» What the exercise asks:
Only one stretch of the records below is wanted: the lines from the one holding "2.72 eV, hole self-trapping energy 1.27 eV" through the one holding "energy 1.20 eV". Return it exactly, both ends included.

[Supplied records Boundary: Start]

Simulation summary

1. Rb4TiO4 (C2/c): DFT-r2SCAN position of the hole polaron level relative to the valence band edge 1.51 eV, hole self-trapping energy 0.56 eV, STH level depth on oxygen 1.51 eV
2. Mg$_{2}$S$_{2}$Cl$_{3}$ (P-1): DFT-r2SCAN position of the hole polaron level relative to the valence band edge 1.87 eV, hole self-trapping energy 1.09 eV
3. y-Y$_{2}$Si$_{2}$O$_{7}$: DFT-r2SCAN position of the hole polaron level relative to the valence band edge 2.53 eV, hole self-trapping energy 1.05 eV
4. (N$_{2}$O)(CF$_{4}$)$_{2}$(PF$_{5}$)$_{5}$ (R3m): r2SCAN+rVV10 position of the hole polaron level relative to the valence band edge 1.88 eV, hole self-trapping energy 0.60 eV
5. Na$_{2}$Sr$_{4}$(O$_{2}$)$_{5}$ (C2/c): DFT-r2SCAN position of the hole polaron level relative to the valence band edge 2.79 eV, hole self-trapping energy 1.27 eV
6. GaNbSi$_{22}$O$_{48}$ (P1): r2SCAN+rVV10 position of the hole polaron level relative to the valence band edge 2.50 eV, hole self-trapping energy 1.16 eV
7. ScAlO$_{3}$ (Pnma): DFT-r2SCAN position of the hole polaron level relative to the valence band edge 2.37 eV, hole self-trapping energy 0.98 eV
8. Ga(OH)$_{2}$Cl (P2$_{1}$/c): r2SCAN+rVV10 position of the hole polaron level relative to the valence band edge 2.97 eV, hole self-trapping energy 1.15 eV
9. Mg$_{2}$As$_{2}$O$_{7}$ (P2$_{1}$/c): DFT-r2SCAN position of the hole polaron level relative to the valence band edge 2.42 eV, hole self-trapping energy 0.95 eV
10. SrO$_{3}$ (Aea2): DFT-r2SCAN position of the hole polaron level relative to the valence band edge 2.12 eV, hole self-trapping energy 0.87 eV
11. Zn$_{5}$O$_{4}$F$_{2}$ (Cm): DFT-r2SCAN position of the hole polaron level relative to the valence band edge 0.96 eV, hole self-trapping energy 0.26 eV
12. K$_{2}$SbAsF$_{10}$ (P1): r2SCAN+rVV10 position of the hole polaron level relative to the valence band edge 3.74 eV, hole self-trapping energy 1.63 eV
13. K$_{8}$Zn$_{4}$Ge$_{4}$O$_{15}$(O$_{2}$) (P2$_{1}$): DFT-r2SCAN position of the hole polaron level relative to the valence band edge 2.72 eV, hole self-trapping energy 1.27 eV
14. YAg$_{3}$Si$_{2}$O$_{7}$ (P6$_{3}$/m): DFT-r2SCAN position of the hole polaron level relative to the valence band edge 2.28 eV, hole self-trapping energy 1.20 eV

[Supplied records Boundary: End]
[Supplied records Boundary: Start]

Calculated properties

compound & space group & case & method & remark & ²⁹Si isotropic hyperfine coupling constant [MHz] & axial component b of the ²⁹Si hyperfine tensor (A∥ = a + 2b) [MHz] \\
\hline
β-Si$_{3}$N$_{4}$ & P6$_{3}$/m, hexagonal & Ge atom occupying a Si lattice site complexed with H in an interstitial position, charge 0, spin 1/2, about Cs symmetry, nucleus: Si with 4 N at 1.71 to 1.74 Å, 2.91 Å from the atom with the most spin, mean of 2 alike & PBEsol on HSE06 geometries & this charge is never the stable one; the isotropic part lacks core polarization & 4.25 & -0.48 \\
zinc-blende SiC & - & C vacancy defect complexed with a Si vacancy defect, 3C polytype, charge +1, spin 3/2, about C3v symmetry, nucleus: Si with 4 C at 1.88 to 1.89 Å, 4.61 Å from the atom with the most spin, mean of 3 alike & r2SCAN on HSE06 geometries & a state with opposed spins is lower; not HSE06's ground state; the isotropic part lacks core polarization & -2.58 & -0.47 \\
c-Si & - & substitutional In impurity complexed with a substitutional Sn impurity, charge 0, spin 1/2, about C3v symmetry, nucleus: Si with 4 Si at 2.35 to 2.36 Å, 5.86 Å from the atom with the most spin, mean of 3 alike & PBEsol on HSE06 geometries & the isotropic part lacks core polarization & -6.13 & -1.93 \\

[Supplied records Boundary: End]

» Answer for the task:
13. K$_{8}$Zn$_{4}$Ge$_{4}$O$_{15}$(O$_{2}$) (P2$_{1}$): DFT-r2SCAN position of the hole polaron level relative to the valence band edge 2.72 eV, hole self-trapping energy 1.27 eV
14. YAg$_{3}$Si$_{2}$O$_{7}$ (P6$_{3}$/m): DFT-r2SCAN position of the hole polaron level relative to the valence band edge 2.28 eV, hole self-trapping energy 1.20 eV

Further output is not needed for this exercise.